Both the line with "With r²SCAN+rVV10, we obtain for PtSe2" and the line with "With r²SCAN, we obtain for Gd2S3-type" in the records below must appear in the output, along with every line between them, exactly and with nothing added.
[Extracted entries]
Calculations on YCu2Si2 [I4/mmm] with r²SCAN yield a percent a-axis strain at 1% volumetric strain of 0.35 and a percentage change in lattice constant c for a volume change of 1% of 0.29.
With r²SCAN, we obtain for AgZnAsO4 [I-4] a percent a-axis strain at 1% volumetric strain of -0.03 and a percentage change in lattice constant c for a volume change of 1% of 1.06.
Calculations on YAl [Cmcm] with r²SCAN yield a percent a-axis strain at 1% volumetric strain of 0.51, a per cent change in b-axis length for a unit-cell volume change of 1 per cent of 0.24 and a percentage change in lattice constant c for a volume change of 1% of 0.25.
Calculations on apatite-type SVAP with r²SCAN yield a percent a-axis strain at 1% volumetric strain of 0.39 and a percentage change in lattice constant c for a volume change of 1% of 0.23.
With r²SCAN, we obtain for WO3 (tungstic oxide) [P21/c] a percent a-axis strain at 1% volumetric strain of 0.17, a per cent change in b-axis length for a unit-cell volume change of 1 per cent of 0.48 and a percentage change in lattice constant c for a volume change of 1% of 0.34.
Calculations on BaMg2(AsO4)2 [R-3] with r²SCAN yield a percent a-axis strain at 1% volumetric strain of 0.09 and a percentage change in lattice constant c for a volume change of 1% of 0.81.
Calculations on Ti4V2O9 [Cc] with r²SCAN+U yield a percent a-axis strain at 1% volumetric strain of 0.32, a per cent change in b-axis length for a unit-cell volume change of 1 per cent of 0.32 and a percentage change in lattice constant c for a volume change of 1% of 0.37.
Calculations on LaPdIn2 [Cmcm] with r²SCAN yield a percent a-axis strain at 1% volumetric strain of 0.14, a per cent change in b-axis length for a unit-cell volume change of 1 per cent of 0.47 and a percentage change in lattice constant c for a volume change of 1% of 0.40.
With r²SCAN+U, we obtain for gillespite-type BaCrSi4O10 a percent a-axis strain at 1% volumetric strain of 0.15 and a percentage change in lattice constant c for a volume change of 1% of 0.70.
With r²SCAN+U, we obtain for SrW2O6 [C2/m] a percent a-axis strain at 1% volumetric strain of 0.17, a per cent change in b-axis length for a unit-cell volume change of 1 per cent of 0.11 and a percentage change in lattice constant c for a volume change of 1% of 0.72.
With r²SCAN+rVV10, we obtain for PtSe2 (platinum(IV) selenide) [R-3m] a percent a-axis strain at 1% volumetric strain of 0.03 and a percentage change in lattice constant c for a volume change of 1% of 0.94.
With r²SCAN, we obtain for Ba2InAlO5 [P63/mmc] a percent a-axis strain at 1% volumetric strain of 0.35 and a percentage change in lattice constant c for a volume change of 1% of 0.29.
With r²SCAN+rVV10, we obtain for Sr2As [I4/mmm] a percent a-axis strain at 1% volumetric strain of 0.41 and a percentage change in lattice constant c for a volume change of 1% of 0.18.
With r²SCAN, we obtain for Gd2S3-type yttrium(III) oxide a percent a-axis strain at 1% volumetric strain of 0.27, a per cent change in b-axis length for a unit-cell volume change of 1 per cent of 0.23 and a percentage change in lattice constant c for a volume change of 1% of 0.50.
With r²SCAN, we obtain for LaPt [Cmcm] a percent a-axis strain at 1% volumetric strain of 0.37, a per cent change in b-axis length for a unit-cell volume change of 1 per cent of 0.37 and a percentage change in lattice constant c for a volume change of 1% of 0.26.
Calculations on MgZrO3 [R3c] with r²SCAN yield a percent a-axis strain at 1% volumetric strain of 0.28 and a percentage change in lattice constant c for a volume change of 1% of 0.43.
With r²SCAN, we obtain for AuCrSe4 [P2/m] a percent a-axis strain at 1% volumetric strain of 0.39, a per cent change in b-axis length for a unit-cell volume change of 1 per cent of 0.15 and a percentage change in lattice constant c for a volume change of 1% of 0.46.
With r²SCAN+U, we obtain for MgNi2O4 [I41/a] a percent a-axis strain at 1% volumetric strain of 0.37 and a percentage change in lattice constant c for a volume change of 1% of 0.25.
Calculations on Y3Ni4B4C3 [I4/mmm] with r²SCAN yield a percent a-axis strain at 1% volumetric strain of 0.33 and a percentage change in lattice constant c for a volume change of 1% of 0.35.
With r²SCAN, we obtain for YOF [Pnma] a percent a-axis strain at 1% volumetric strain of 0.34, a per cent change in b-axis length for a unit-cell volume change of 1 per cent of 0.29 and a percentage change in lattice constant c for a volume change of 1% of 0.37.
With r²SCAN+U, we obtain for CsBa2Cr2F11 [I4/mmm] a percent a-axis strain at 1% volumetric strain of 0.49 and a percentage change in lattice constant c for a volume change of 1% of 0.02.
Calculations on C14 YMg2 [P63/mmc] with r²SCAN yield a percent a-axis strain at 1% volumetric strain of 0.33 and a percentage change in lattice constant c for a volume change of 1% of 0.33.
Calculations on β-vanadium oxysulfate with r²SCAN+U yield a percent a-axis strain at 1% volumetric strain of 0.20, a per cent change in b-axis length for a unit-cell volume change of 1 per cent of 0.11 and a percentage change in lattice constant c for a volume change of 1% of 0.69.
Calculations on ordered Ga0.2Al0.8Sb [Imm2] with r²SCAN+rVV10 yield a percent a-axis strain at 1% volumetric strain of 0.34, a per cent change in b-axis length for a unit-cell volume change of 1 per cent of 0.34 and a percentage change in lattice constant c for a volume change of 1% of 0.32.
[/Extracted entries]
■ Response below
With r²SCAN+rVV10, we obtain for PtSe2 (platinum(IV) selenide) [R-3m] a percent a-axis strain at 1% volumetric strain of 0.03 and a percentage change in lattice constant c for a volume change of 1% of 0.94.
With r²SCAN, we obtain for Ba2InAlO5 [P63/mmc] a percent a-axis strain at 1% volumetric strain of 0.35 and a percentage change in lattice constant c for a volume change of 1% of 0.29.
With r²SCAN+rVV10, we obtain for Sr2As [I4/mmm] a percent a-axis strain at 1% volumetric strain of 0.41 and a percentage change in lattice constant c for a volume change of 1% of 0.18.
With r²SCAN, we obtain for Gd2S3-type yttrium(III) oxide a percent a-axis strain at 1% volumetric strain of 0.27, a per cent change in b-axis length for a unit-cell volume change of 1 per cent of 0.23 and a percentage change in lattice constant c for a volume change of 1% of 0.50.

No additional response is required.